When you find the line with "coupling 86 nm |" among the records below, reproduce it and each line after it exactly, ending with the line with "molybdenum diboride (MoB2)".

====== Input records ======

First-principles data

| formula | symmetry | system | method | remark | result |
|---|---|---|---|---|---|
| YZr2N3 | P-3m1 | spin-orbit: if heavy | isotropic Eliashberg theory in r2SCAN | - | superconducting temperature by isotropic Eliashberg theory in r2SCAN, with any correction for spin-orbit coupling 8.8 K |
| VSi2 | Fddd | spin-orbit: if heavy | isotropic Eliashberg theory in r2SCAN | - | superconducting temperature by isotropic Eliashberg theory in r2SCAN, with any correction for spin-orbit coupling 0.0 K |
| Mg2Ni3Cd3 | P4/mmm | spin-orbit: if heavy | isotropic Eliashberg theory in r2SCAN | - | superconducting temperature by isotropic Eliashberg theory in r2SCAN, with any correction for spin-orbit coupling 0.0 K |
| TiNbB4 | P6/mmm, No. 191 | spin-orbit: if heavy | isotropic Eliashberg theory in r2SCAN | - | superconducting temperature by isotropic Eliashberg theory in r2SCAN, with any correction for spin-orbit coupling 0.0 K |
| ZrNbC | P4/nmm | spin-orbit: if heavy | isotropic Eliashberg theory in r2SCAN | - | superconducting temperature by isotropic Eliashberg theory in r2SCAN, with any correction for spin-orbit coupling 9.5 K |
| LiMgAl6 | Fm-3m, No. 225 | spin-orbit: if heavy | isotropic Eliashberg theory in r2SCAN | - | superconducting temperature by isotropic Eliashberg theory in r2SCAN, with any correction for spin-orbit coupling 1.0 K |
| ScAsS | P3m1 | spin-orbit: if heavy | isotropic Eliashberg theory in r2SCAN | - | superconducting temperature by isotropic Eliashberg theory in r2SCAN, with any correction for spin-orbit coupling 0.0 K |
| VMo | Fd-3m, No. 227 | spin-orbit: if heavy | isotropic Eliashberg theory in r2SCAN | - | superconducting temperature by isotropic Eliashberg theory in r2SCAN, with any correction for spin-orbit coupling 0.2 K |
| BaPtSi2P | I4mm, No. 107 | spin-orbit: if heavy | Eliashberg theory (on r2SCAN's linear response, with PBEsol's spin-orbit correction) | - | superconducting temperature by isotropic Eliashberg theory in r2SCAN, with any correction for spin-orbit coupling 1.2 K; superconducting temperature by anisotropic Eliashberg theory in r2SCAN, with any correction for spin-orbit coupling 1.3 K; electron-phonon coupling λ in r2SCAN, with any correction for spin-orbit coupling 0.49; logarithmic mean energy of the phonons that couple in r2SCAN, with any correction for spin-orbit coupling 18.7 meV; Sommerfeld coefficient γ in r2SCAN, with any correction for spin-orbit coupling 3.94 mJ/(mol K²); London penetration depth without defects in r2SCAN, with any correction for spin-orbit coupling 53 nm |
| TiTaRu2 | Fm-3m, No. 225 | spin-orbit: if heavy | Eliashberg theory (on r2SCAN's linear response, with PBEsol's spin-orbit correction) | - | superconducting temperature by isotropic Eliashberg theory in r2SCAN, with any correction for spin-orbit coupling 6.2 K; superconducting temperature by anisotropic Eliashberg theory in r2SCAN, with any correction for spin-orbit coupling 7.0 K; electron-phonon coupling λ in r2SCAN, with any correction for spin-orbit coupling 0.75; logarithmic mean energy of the phonons that couple in r2SCAN, with any correction for spin-orbit coupling 17.1 meV; Sommerfeld coefficient γ in r2SCAN, with any correction for spin-orbit coupling 11.09 mJ/(mol K²); London penetration depth without defects in r2SCAN, with any correction for spin-orbit coupling 56 nm |
| Be5Al3B4 | P-43m | spin-orbit: if heavy | isotropic Eliashberg theory in r2SCAN | - | superconducting temperature by isotropic Eliashberg theory in r2SCAN, with any correction for spin-orbit coupling 0.0 K |
| Th3PaC4 | R-3m, No. 166 | spin-orbit: if heavy | Eliashberg theory (on r2SCAN's linear response, with PBEsol's spin-orbit correction) | - | superconducting temperature by isotropic Eliashberg theory in r2SCAN, with any correction for spin-orbit coupling 2.8 K; superconducting temperature by anisotropic Eliashberg theory in r2SCAN, with any correction for spin-orbit coupling 2.5 K; electron-phonon coupling λ 0.53; logarithmic mean energy of the phonons that couple 28.1 meV; Sommerfeld coefficient γ in r2SCAN, with any correction for spin-orbit coupling 9.97 mJ/(mol K²); London penetration depth without defects in r2SCAN, with any correction for spin-orbit coupling 86 nm |
| Pd3S | Cmcm, No. 63 | - | isotropic Eliashberg theory in r2SCAN | - | superconducting temperature by isotropic Eliashberg theory in r2SCAN, with any correction for spin-orbit coupling 0.0 K |
| fluorite-type cobalt disilicide | - | spin-orbit: if heavy | isotropic Eliashberg theory in r2SCAN | - | superconducting temperature by isotropic Eliashberg theory in r2SCAN, with any correction for spin-orbit coupling 0.4 K |
| Sc4BC4 | I4/mmm | spin-orbit: if heavy | isotropic Eliashberg theory in r2SCAN | - | superconducting temperature by isotropic Eliashberg theory in r2SCAN, with any correction for spin-orbit coupling 0.0 K |
| molybdenum diboride (MoB2) | R-3m, No. 166 | spin-orbit: if heavy | isotropic Eliashberg theory in r2SCAN | - | superconducting temperature by isotropic Eliashberg theory in r2SCAN, with any correction for spin-orbit coupling 0.0 K |
| Ti2C | R-3m | spin-orbit: if heavy | isotropic Eliashberg theory in r2SCAN | - | superconducting temperature by isotropic Eliashberg theory in r2SCAN, with any correction for spin-orbit coupling 0.5 K |
| CuTe | P4/nmm | spin-orbit: if heavy | Eliashberg theory (on r2SCAN's linear response, with PBEsol's spin-orbit correction) | relaxed again to a c axis 9% longer than its try's | superconducting temperature by isotropic Eliashberg theory in r2SCAN, with any correction for spin-orbit coupling 0.2 K; superconducting temperature by anisotropic Eliashberg theory in r2SCAN, with any correction for spin-orbit coupling 0.3 K; electron-phonon coupling λ in r2SCAN, with any correction for spin-orbit coupling 0.43; Sommerfeld coefficient γ in r2SCAN, with any correction for spin-orbit coupling 3.09 mJ/(mol K²) |
| TiVC2 | Pmmn | spin-orbit: if heavy | isotropic Eliashberg theory in r2SCAN | - | superconducting temperature by isotropic Eliashberg theory in r2SCAN, with any correction for spin-orbit coupling 12.3 K |
| HfZr2TiN4 | P4/mmm, No. 123 | spin-orbit: if heavy | Eliashberg theory (on r2SCAN's linear response, with PBEsol's spin-orbit correction) | - | superconducting temperature by isotropic Eliashberg theory in r2SCAN, with any correction for spin-orbit coupling 17.3 K; superconducting temperature by anisotropic Eliashberg theory in r2SCAN, with any correction for spin-orbit coupling 18.0 K; electron-phonon coupling λ 1.11; logarithmic mean energy of the phonons that couple 21.9 meV; Sommerfeld coefficient γ in r2SCAN, with any correction for spin-orbit coupling 14.71 mJ/(mol K²); London penetration depth without defects in r2SCAN, with any correction for spin-orbit coupling 37 nm |
| Ni4Si | I4/m, No. 87 | - | isotropic Eliashberg theory in r2SCAN | - | superconducting temperature by isotropic Eliashberg theory in r2SCAN, with any correction for spin-orbit coupling 0.0 K |
| TiFe8Ru2Si9 | R-3m, No. 166 | spin-orbit: if heavy | isotropic Eliashberg theory in r2SCAN | - | superconducting temperature by isotropic Eliashberg theory in r2SCAN, with any correction for spin-orbit coupling 0.0 K |
| Hf2CN | I4_1/amd, No. 141 | spin-orbit: if heavy | Eliashberg theory (on r2SCAN's linear response, with PBEsol's spin-orbit correction) | - | superconducting temperature by isotropic Eliashberg theory in r2SCAN, with any correction for spin-orbit coupling 0.7 K; superconducting temperature by anisotropic Eliashberg theory in r2SCAN, with any correction for spin-orbit coupling 0.7 K; electron-phonon coupling λ 0.42; logarithmic mean energy of the phonons that couple 32.8 meV; Sommerfeld coefficient γ in r2SCAN, with any correction for spin-orbit coupling 2.67 mJ/(mol K²); London penetration depth without defects in r2SCAN, with any correction for spin-orbit coupling 37 nm |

======

**Output:**
| Th3PaC4 | R-3m, No. 166 | spin-orbit: if heavy | Eliashberg theory (on r2SCAN's linear response, with PBEsol's spin-orbit correction) | - | superconducting temperature by isotropic Eliashberg theory in r2SCAN, with any correction for spin-orbit coupling 2.8 K; superconducting temperature by anisotropic Eliashberg theory in r2SCAN, with any correction for spin-orbit coupling 2.5 K; electron-phonon coupling λ 0.53; logarithmic mean energy of the phonons that couple 28.1 meV; Sommerfeld coefficient γ in r2SCAN, with any correction for spin-orbit coupling 9.97 mJ/(mol K²); London penetration depth without defects in r2SCAN, with any correction for spin-orbit coupling 86 nm |
| Pd3S | Cmcm, No. 63 | - | isotropic Eliashberg theory in r2SCAN | - | superconducting temperature by isotropic Eliashberg theory in r2SCAN, with any correction for spin-orbit coupling 0.0 K |
| fluorite-type cobalt disilicide | - | spin-orbit: if heavy | isotropic Eliashberg theory in r2SCAN | - | superconducting temperature by isotropic Eliashberg theory in r2SCAN, with any correction for spin-orbit coupling 0.4 K |
| Sc4BC4 | I4/mmm | spin-orbit: if heavy | isotropic Eliashberg theory in r2SCAN | - | superconducting temperature by isotropic Eliashberg theory in r2SCAN, with any correction for spin-orbit coupling 0.0 K |
| molybdenum diboride (MoB2) | R-3m, No. 166 | spin-orbit: if heavy | isotropic Eliashberg theory in r2SCAN | - | superconducting temperature by isotropic Eliashberg theory in r2SCAN, with any correction for spin-orbit coupling 0.0 K |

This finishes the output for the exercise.